Search the entries below for the string "periodic" and copy the lines that hold it.

MATERIAL FOR THIS TASK ->
--*--
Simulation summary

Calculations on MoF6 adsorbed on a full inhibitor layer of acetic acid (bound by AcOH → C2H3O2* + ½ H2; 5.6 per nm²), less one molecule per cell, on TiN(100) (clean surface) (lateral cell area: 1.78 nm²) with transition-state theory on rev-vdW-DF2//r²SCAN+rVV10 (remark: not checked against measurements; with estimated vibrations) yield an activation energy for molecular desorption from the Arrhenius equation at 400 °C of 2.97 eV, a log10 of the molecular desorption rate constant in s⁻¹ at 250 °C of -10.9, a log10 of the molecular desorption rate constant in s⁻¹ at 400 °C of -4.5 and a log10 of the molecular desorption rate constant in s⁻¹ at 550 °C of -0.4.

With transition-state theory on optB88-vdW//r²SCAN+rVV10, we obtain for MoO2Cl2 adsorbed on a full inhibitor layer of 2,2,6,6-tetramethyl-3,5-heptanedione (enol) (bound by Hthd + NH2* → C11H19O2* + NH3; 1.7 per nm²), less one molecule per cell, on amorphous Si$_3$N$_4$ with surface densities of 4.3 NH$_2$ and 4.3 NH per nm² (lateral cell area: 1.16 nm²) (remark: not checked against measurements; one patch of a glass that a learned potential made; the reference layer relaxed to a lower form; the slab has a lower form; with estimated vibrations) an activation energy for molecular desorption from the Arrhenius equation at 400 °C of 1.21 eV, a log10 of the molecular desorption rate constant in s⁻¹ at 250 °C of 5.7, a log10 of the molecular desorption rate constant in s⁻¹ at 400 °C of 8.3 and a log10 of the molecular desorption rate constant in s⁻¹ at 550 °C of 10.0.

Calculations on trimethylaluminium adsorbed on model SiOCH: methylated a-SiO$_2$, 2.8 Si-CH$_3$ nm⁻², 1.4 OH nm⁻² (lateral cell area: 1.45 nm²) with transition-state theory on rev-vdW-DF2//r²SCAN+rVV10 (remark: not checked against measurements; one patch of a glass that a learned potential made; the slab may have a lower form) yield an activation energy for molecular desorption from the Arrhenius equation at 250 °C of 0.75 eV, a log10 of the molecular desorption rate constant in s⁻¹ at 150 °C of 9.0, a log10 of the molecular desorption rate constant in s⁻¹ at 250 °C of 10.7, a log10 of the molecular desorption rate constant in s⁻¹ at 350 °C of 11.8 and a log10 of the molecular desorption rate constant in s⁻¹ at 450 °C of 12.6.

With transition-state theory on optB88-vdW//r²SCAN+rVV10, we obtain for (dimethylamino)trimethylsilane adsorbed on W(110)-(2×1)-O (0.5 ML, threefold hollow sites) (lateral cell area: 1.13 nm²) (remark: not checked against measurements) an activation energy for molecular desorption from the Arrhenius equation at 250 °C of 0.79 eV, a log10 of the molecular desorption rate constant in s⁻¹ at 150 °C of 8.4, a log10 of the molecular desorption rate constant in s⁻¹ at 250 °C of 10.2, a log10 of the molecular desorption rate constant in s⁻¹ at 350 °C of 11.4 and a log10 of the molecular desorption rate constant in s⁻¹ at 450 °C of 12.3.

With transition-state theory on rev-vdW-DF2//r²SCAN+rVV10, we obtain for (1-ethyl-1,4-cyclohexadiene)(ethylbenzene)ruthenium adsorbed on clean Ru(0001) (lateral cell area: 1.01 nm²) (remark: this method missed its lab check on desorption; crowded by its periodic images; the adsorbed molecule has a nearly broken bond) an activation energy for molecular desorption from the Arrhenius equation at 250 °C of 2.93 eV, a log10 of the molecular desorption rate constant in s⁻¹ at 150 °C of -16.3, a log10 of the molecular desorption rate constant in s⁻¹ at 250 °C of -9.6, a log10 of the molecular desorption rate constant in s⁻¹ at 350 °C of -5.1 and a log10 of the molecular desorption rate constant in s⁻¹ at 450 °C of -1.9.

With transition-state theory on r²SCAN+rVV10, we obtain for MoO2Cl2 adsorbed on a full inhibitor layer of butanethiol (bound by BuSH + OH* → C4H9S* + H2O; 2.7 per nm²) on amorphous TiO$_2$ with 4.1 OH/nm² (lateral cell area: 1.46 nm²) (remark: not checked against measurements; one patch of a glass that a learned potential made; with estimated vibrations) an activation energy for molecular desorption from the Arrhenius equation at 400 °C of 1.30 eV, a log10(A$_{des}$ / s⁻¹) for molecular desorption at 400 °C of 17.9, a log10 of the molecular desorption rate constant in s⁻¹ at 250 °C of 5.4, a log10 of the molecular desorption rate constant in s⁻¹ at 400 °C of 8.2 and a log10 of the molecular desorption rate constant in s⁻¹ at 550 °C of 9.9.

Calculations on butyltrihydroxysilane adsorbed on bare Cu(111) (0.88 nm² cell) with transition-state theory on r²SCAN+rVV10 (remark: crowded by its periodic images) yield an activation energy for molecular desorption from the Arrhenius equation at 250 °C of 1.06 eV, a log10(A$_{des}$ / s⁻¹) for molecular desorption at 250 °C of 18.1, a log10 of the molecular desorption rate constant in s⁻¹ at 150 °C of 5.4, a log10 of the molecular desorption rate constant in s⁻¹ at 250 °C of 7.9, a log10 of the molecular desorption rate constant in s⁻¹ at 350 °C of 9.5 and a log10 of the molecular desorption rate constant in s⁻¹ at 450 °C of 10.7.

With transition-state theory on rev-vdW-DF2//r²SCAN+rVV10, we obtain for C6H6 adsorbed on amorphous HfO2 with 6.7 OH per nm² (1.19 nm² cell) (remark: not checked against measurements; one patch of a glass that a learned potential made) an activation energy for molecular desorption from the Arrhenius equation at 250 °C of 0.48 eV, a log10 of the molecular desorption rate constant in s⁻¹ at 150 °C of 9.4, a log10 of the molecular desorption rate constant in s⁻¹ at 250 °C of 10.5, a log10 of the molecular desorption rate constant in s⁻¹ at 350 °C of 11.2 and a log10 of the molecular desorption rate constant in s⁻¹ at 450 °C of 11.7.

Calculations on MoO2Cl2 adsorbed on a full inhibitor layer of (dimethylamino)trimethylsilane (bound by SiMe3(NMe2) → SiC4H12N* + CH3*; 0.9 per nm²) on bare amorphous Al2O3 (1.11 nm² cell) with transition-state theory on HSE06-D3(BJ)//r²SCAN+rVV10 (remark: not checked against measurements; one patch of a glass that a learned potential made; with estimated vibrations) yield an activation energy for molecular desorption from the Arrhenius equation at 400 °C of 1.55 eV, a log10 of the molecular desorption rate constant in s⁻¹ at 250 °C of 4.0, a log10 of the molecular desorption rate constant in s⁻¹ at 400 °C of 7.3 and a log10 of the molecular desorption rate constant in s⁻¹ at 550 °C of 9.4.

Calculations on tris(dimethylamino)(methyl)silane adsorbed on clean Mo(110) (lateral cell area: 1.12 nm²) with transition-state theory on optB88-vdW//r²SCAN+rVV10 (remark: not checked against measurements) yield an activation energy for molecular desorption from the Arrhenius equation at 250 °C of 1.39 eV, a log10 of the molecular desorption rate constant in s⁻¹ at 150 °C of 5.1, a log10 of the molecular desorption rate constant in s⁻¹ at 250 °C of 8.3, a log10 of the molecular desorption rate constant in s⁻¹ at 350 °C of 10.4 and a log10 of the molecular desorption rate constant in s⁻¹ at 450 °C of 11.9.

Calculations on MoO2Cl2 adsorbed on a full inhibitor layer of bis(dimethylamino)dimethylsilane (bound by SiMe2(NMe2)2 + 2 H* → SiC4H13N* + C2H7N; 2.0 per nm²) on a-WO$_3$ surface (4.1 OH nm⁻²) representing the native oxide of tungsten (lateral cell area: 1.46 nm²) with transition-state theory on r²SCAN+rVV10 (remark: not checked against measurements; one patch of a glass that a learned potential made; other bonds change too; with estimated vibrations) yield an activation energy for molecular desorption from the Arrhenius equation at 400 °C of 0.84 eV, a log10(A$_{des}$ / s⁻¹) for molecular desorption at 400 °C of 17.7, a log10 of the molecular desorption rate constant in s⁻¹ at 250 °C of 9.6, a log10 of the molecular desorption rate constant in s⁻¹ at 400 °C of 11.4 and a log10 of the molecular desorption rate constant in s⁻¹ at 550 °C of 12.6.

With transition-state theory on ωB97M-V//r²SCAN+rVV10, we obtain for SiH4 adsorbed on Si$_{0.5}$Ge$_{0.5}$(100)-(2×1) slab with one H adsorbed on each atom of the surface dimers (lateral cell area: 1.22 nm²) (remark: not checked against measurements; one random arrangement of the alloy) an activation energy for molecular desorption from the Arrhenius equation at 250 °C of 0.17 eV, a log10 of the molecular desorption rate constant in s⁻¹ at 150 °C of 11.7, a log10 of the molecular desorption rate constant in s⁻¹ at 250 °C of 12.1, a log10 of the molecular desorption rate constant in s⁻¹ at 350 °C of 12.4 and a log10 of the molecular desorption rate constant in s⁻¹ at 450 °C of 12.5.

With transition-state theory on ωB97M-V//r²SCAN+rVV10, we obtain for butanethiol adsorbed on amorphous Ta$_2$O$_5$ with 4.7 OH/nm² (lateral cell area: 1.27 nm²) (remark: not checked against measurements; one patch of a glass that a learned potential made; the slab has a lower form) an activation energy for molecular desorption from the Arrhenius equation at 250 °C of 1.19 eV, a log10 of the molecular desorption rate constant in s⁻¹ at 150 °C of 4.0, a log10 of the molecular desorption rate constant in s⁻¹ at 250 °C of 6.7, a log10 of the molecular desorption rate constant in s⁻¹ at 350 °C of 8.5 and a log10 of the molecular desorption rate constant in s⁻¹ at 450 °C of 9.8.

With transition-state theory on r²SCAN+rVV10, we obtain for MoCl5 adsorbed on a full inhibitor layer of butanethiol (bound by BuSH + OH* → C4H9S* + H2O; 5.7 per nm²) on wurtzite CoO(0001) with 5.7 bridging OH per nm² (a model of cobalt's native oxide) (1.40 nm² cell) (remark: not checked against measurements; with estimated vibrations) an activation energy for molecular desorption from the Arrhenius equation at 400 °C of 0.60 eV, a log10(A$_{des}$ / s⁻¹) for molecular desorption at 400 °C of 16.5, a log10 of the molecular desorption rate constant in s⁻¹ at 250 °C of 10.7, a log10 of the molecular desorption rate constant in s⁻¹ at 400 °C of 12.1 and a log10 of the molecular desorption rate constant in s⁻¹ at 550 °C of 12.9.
--*--
ANSWER FOR THIS EXERCISE ->
With transition-state theory on rev-vdW-DF2//r²SCAN+rVV10, we obtain for (1-ethyl-1,4-cyclohexadiene)(ethylbenzene)ruthenium adsorbed on clean Ru(0001) (lateral cell area: 1.01 nm²) (remark: this method missed its lab check on desorption; crowded by its periodic images; the adsorbed molecule has a nearly broken bond) an activation energy for molecular desorption from the Arrhenius equation at 250 °C of 2.93 eV, a log10 of the molecular desorption rate constant in s⁻¹ at 150 °C of -16.3, a log10 of the molecular desorption rate constant in s⁻¹ at 250 °C of -9.6, a log10 of the molecular desorption rate constant in s⁻¹ at 350 °C of -5.1 and a log10 of the molecular desorption rate constant in s⁻¹ at 450 °C of -1.9.
Calculations on butyltrihydroxysilane adsorbed on bare Cu(111) (0.88 nm² cell) with transition-state theory on r²SCAN+rVV10 (remark: crowded by its periodic images) yield an activation energy for molecular desorption from the Arrhenius equation at 250 °C of 1.06 eV, a log10(A$_{des}$ / s⁻¹) for molecular desorption at 250 °C of 18.1, a log10 of the molecular desorption rate constant in s⁻¹ at 150 °C of 5.4, a log10 of the molecular desorption rate constant in s⁻¹ at 250 °C of 7.9, a log10 of the molecular desorption rate constant in s⁻¹ at 350 °C of 9.5 and a log10 of the molecular desorption rate constant in s⁻¹ at 450 °C of 10.7.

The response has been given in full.